▸ **Exercise brief**:
Reproduce word for word the lines between those holding "When a surface Ti atom (bonded to 5" and "When a Ti atom (bonded to 3", inclusive, and nothing else from the data below.

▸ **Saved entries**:
First-principles data

We ran r2SCAN ΔSCF on a Ti atom (bonded to 5 N at 2.00 to 2.11 Å; in the electrode's outer plane) in a stack of amorphous Al2O3 capacitor with TiN(001) electrodes (remark: atoms' shifts narrowly missed their lab check; one small model of the interface; the stack has a lower, rebuilt form) and found that its Ti 2p3/2 XPS peak position in binding energy (EF = 0, calibrated to one measured peak) is 455.21 eV and its Ti 2p chemical shift from the mean binding energy in the electrode interior is 0.03 eV.
When the mean line of the regular Ti atoms inside the electrode in a stack of amorphous Ta2O5 capacitor with TiN(001) electrodes is calculated with LAK ΔSCF on r2SCAN geometries (remark: one small model of the interface), the Ti 2p3/2 XPS peak position in binding energy (EF = 0, calibrated to one measured peak) is 454.99 eV.
When a surface Ti atom (bonded to 8 Si, and to Cl and Al of the adsorbate; 0.1 Å above the adsorbate-free surface's top heavy atom) beside intact adsorbed AlCl3 on bare (001) surface of C54-TiSi2 (coverage = 0.64/nm2) is calculated with RPBE ΔSCF on r2SCAN+rVV10 geometries (remark: its lab check passed, but had no case like this; the thin slab distorts; the surface is metastable, as it has a lower form; its calibration, in a metal, may not carry over; at best metastable, as a reacted form is lower; a bond of the surface opens), the BE(Ti 2p3/2) relative to the Fermi edge with single-line experimental calibration is 454.16 eV.
When a Ti atom (in Cl2Ti; bonded to 2 Cl, and to 3 O of the surface) of the adsorbed product of the step O-H* + O-TiCl3* → (O)2TiCl2* + HCl (earlier: TiCl4 binds at O-H and loses Cl as HCl) on hydroxylated α-Al2O3(0001), with 15.3 bridging OH per nm² (coverage 0.73 per nm²) is calculated with r2SCAN ΔSCF on r2SCAN+rVV10 geometries (remark: its lab check passed, but had no case like this; its calibration, in a metal, may not carry over; the product may have lower forms; less sure, as electrons probably drifted into a level that the hole pulls down; less sure for a transition metal in a compound), the Ti 2p3/2 binding energy (referenced to the vacuum level of the adsorbate-free surface, calibrated to one measured line) is 461.51 eV.
When a surface Ti atom (bonded to 5 N, and to Cl of the adsorbate; 0.1 Å below the adsorbate-free surface's top heavy atom) beside intact adsorbed SiMe3Cl on bare TiN(100) (coverage 0.86 per nm²) is calculated with PBEsol ΔSCF on r2SCAN+rVV10 geometries (remark: its lab check passed, but had no case like this; its calibration, in a metal, may not carry over; at best metastable, as a reacted form is lower), the BE(Ti 2p3/2) relative to the Fermi edge with single-line experimental calibration is 454.83 eV.
When a Ti atom (bonded to 3 O and 5 C) of gaseous trimethoxo(pentamethylcyclopentadienyl)titanium (Ti(C5Me5)(OMe)3) (molecule in vacuo) is calculated with r2SCAN ΔSCF on r2SCAN+rVV10 geometries (remark: its calibration, in a metal, may not carry over; less sure for a transition metal in a compound), the vacuum-referenced Ti 2p3/2 core-level binding energy calibrated against one experimental peak is 461.47 eV.
We ran HSE06 ΔSCF on r2SCAN+rVV10 geometries on a surface Ti atom (bonded to 5 O, and to Cl of the adsorbate; 1.4 Å below the adsorbate-free surface's top heavy atom; one of 3 alike) beside the adsorbed product of the step HfCl4 → HfCl3* + Cl* on clean rutile TiO2(110) surface (coverage = 0.87/nm2) (remark: its lab check passed, but had no case like this; its calibration, in a metal, may not carry over; the product may have lower forms; less sure, as electrons probably drifted into a level that the hole pulls down; less sure for a transition metal in a compound) and found that its Ti 2p3/2 binding energy (referenced to the vacuum level of the adsorbate-free surface, calibrated to one measured line) is 464.24 eV.
We ran PBEsol ΔSCF on r2SCAN geometries on a Ti atom (bonded to 1 O at 1.80 Å and 5 N at 2.09 to 2.24 Å; bonded to the added O; in the electrode's outer plane) at interstitial O (1.8 Å into the amorphous HfO2 from the electrode's outer plane) in a stack of metal-insulator-metal stack (amorphous HfO2, TiN(001) electrodes, O excess of 5.2 atoms/nm²) (remark: atoms' shifts narrowly missed their lab check; one small model of the interface; the stack has a lower, rebuilt form; includes a wider rearrangement of the stack; atoms move off their sites) and found that its Ti 2p3/2 XPS peak position in binding energy (EF = 0, calibrated to one measured peak) is 456.28 eV, its Ti 2p XPS chemical shift from the mean line of the electrode interior in the defect-free stack is 0.78 eV, its Ti 2p core-level shift in the initial-state approximation, relative to the average for atoms inside the electrode in the absence of the defect is 0.43 eV and its contribution of final-state effects to the titanium 2p XPS shift from the mean peak position inside the electrode of the defect-free system is 0.35 eV.
When a Ti atom (bonded to 1 O at 1.76 Å and 5 N at 2.04 to 2.31 Å; bonded to the added O; in the electrode's outer plane) at interstitial O (1.8 Å into the monoclinic ZrO2(010) from the electrode's outer plane) in a stack of monoclinic ZrO2(010) between TiN(001) electrodes with 5.5 more O per nm² is calculated with PBEsol ΔSCF on r2SCAN geometries (remark: atoms' shifts narrowly missed their lab check; one small model of the interface; includes a wider rearrangement of the stack), the Ti 2p3/2 XPS peak position in binding energy (EF = 0, calibrated to one measured peak) is 456.17 eV, the Ti 2p XPS chemical shift from the mean line of the electrode interior in the defect-free stack is 0.68 eV, the Ti 2p core-level shift in the initial-state approximation, relative to the average for atoms inside the electrode in the absence of the defect is 0.11 eV and the contribution of final-state effects to the titanium 2p XPS shift from the mean peak position inside the electrode of the defect-free system is 0.57 eV.
When a Ti atom (bonded to 6 N at 1.88 to 2.41 Å; bonded to the added N; 0.3 Å outside the electrode's outer plane against the amorphous HfO2) at interstitial N (2.1 Å into the amorphous HfO2 from the electrode's outer plane) in a stack of pair of (001) TiN electrodes separated by amorphous HfO2 and amorphous SiO2 (stack enriched in O by 1.7 atoms/nm²) is calculated with PBEsol ΔSCF on r2SCAN geometries (remark: atoms' shifts narrowly missed their lab check; one small model of the interface; includes a wider rearrangement of the stack), the Ti 2p3/2 XPS peak position in binding energy (EF = 0, calibrated to one measured peak) is 456.13 eV, the Ti 2p XPS chemical shift from the mean line of the electrode interior in the defect-free stack is 0.55 eV, the Ti 2p core-level shift in the initial-state approximation, relative to the average for atoms inside the electrode in the absence of the defect is 0.26 eV and the contribution of final-state effects to the titanium 2p XPS shift from the mean peak position inside the electrode of the defect-free system is 0.29 eV.
When a Ti atom (bonded to 2 C at 2.04 to 2.08 Å and 4 Al at 2.79 to 3.10 Å; 4.1 Å into the electrode from the electrode's outer plane) in a stack of amorphous HfO2 capacitor with Ti3AlC(001) electrodes is calculated with PBEsol ΔSCF on r2SCAN geometries (remark: atoms' shifts narrowly missed their lab check; one small model of the interface; the stack's own moments are left out), the Ti 2p3/2 XPS peak position in binding energy (EF = 0, calibrated to one measured peak) is 454.65 eV, the Ti 2p chemical shift from the mean binding energy in the electrode interior is 0.03 eV, the initial-state contribution to the Ti 2p core-level shift relative to the mean line inside the electrode is 0.03 eV and the Ti 2p BE shift due to final-state effects, relative to the mean BE inside the electrode is 0.00 eV.
When a Ti atom (in I2Ti; bonded to 2 I, and to 4 Ir of the surface) of reacted TiI4 (split into I2Ti (on Ir) and 2 × I (on Ir)) on adsorbate-free Ir(111) (coverage = 0.98/nm2) is calculated with r2SCAN ΔSCF on r2SCAN+rVV10 geometries (remark: its lab check passed, but had no case like this; its calibration, in a metal, may not carry over; other products may be lower; less sure for a transition metal in a compound), the BE(Ti 2p3/2) relative to the Fermi edge with single-line experimental calibration is 454.42 eV.
When a Ti atom (bonded to 4 Br, and to O of the surface) of intact adsorbed TiBr4 on α-cristobalite SiO2(101) with 4.9 single silanols per nm² (coverage 0.61 per nm²) is calculated with r2SCAN ΔSCF on r2SCAN+rVV10 geometries (remark: its lab check passed, but had no case like this; its calibration, in a metal, may not carry over; less sure for a transition metal in a compound), the Ti 2p3/2 binding energy (referenced to the vacuum level of the adsorbate-free surface, calibrated to one measured line) is 463.54 eV.
We ran PBEsol ΔSCF on r2SCAN+rVV10 geometries on a Ti atom (in Cl3Ti; bonded to 3 Cl, and to 3 Mo of the surface) of the adsorbed product of the step TiCl4 → TiCl3* + Cl* on bare Mo(110) (coverage 0.89 per nm²) (remark: its lab check passed, but had no case like this; its calibration, in a metal, may not carry over; the product may have lower forms; less sure for a transition metal in a compound) and found that its BE(Ti 2p3/2) relative to the Fermi edge with single-line experimental calibration is 454.11 eV.
We ran r2SCAN ΔSCF on r2SCAN+rVV10 geometries on a Ti atom (bonded to 4 Cl, and to 2 O of the surface) of intact adsorbed TiCl4 on bare amorphous InGaZnO4 (coverage 0.86 per nm²) (remark: its lab check passed, but had no case like this; one small patch, and a learned potential made the glass; its calibration, in a metal, may not carry over; less sure, as electrons probably drifted into a level that the hole pulls down; less sure for a transition metal in a compound) and found that its Ti 2p3/2 binding energy (referenced to the vacuum level of the adsorbate-free surface, calibrated to one measured line) is 464.09 eV.
When a Ti atom (in C6H23HfN6Ti; bonded to 5 N) of the adsorbed product of the step Hf-N-H* + Ti(NMe2)4 → Hf-N-Ti(NMe2)3* + HNMe2 (earlier: HfCl4 binds at N-H and loses Cl as HCl, then NH3 replaces the grafted group's Cl with NH2, releasing HCl (three times)) on β-Si3N4(0001) termination carrying 6.0 NH2 + 6.0 NH per nm² (coverage = 0.67/nm2) is calculated with HSE06 ΔSCF on r2SCAN+rVV10 geometries (remark: its lab check passed, but had no case like this; its calibration, in a metal, may not carry over; the product may have lower forms; less sure for a transition metal in a compound), the Ti 2p3/2 binding energy (referenced to the vacuum level of the adsorbate-free surface, calibrated to one measured line) is 459.05 eV.
We ran PBEsol ΔSCF on r2SCAN geometries on a Ti atom (bonded to 5 N at 2.01 to 2.15 Å; 3.0 Å from the defect's centre; in the electrode's outer plane) at C on O's site (2.7 Å into the amorphous SiO2 from the electrode's outer plane) in a stack of metal-insulator-metal stack (amorphous SiO2, TiN(001) electrodes, O excess of 1.7 atoms/nm²) (remark: atoms' shifts narrowly missed their lab check; one small model of the interface; atoms move off their sites) and found that its Ti 2p3/2 XPS peak position in binding energy (EF = 0, calibrated to one measured peak) is 455.61 eV, its Ti 2p XPS chemical shift from the mean line of the electrode interior in the defect-free stack is 0.07 eV, its Ti 2p core-level shift in the initial-state approximation, relative to the average for atoms inside the electrode in the absence of the defect is 0.11 eV and its contribution of final-state effects to the titanium 2p XPS shift from the mean peak position inside the electrode of the defect-free system is -0.04 eV.
When a Ti atom (in Cl3Ti; bonded to 3 Cl, and to 2 O and Ru of the surface) of reacted TiCl4 (split into Cl3Ti (on O and Ru) and Cl (on Ru)) on Ru(0001) slab with an ordered (2×2) overlayer of O adatoms in threefold hcp positions (¼ monolayer) (coverage = 0.99/nm2) is calculated with RPBE ΔSCF on r2SCAN+rVV10 geometries (remark: its lab check passed, but had no case like this; its calibration, in a metal, may not carry over; other products may be lower; less sure for a transition metal in a compound), the BE(Ti 2p3/2) relative to the Fermi edge with single-line experimental calibration is 455.46 eV.
When a Ti atom (in Cl3Ti; bonded to 3 Cl, and to Ru and 2 Al of the surface) of reacted TiCl4 (split into Cl3Ti (on Al and Ru) and Cl (on Al and Ru)) on bare RuAl(110) (coverage 1.00 per nm²) is calculated with PBEsol ΔSCF on r2SCAN+rVV10 geometries (remark: its lab check passed, but had no case like this; its calibration, in a metal, may not carry over; other products may be lower; less sure for a transition metal in a compound), the BE(Ti 2p3/2) relative to the Fermi edge with single-line experimental calibration is 454.60 eV.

▸ **Solution**:
When a surface Ti atom (bonded to 5 N, and to Cl of the adsorbate; 0.1 Å below the adsorbate-free surface's top heavy atom) beside intact adsorbed SiMe3Cl on bare TiN(100) (coverage 0.86 per nm²) is calculated with PBEsol ΔSCF on r2SCAN+rVV10 geometries (remark: its lab check passed, but had no case like this; its calibration, in a metal, may not carry over; at best metastable, as a reacted form is lower), the BE(Ti 2p3/2) relative to the Fermi edge with single-line experimental calibration is 454.83 eV.
When a Ti atom (bonded to 3 O and 5 C) of gaseous trimethoxo(pentamethylcyclopentadienyl)titanium (Ti(C5Me5)(OMe)3) (molecule in vacuo) is calculated with r2SCAN ΔSCF on r2SCAN+rVV10 geometries (remark: its calibration, in a metal, may not carry over; less sure for a transition metal in a compound), the vacuum-referenced Ti 2p3/2 core-level binding energy calibrated against one experimental peak is 461.47 eV.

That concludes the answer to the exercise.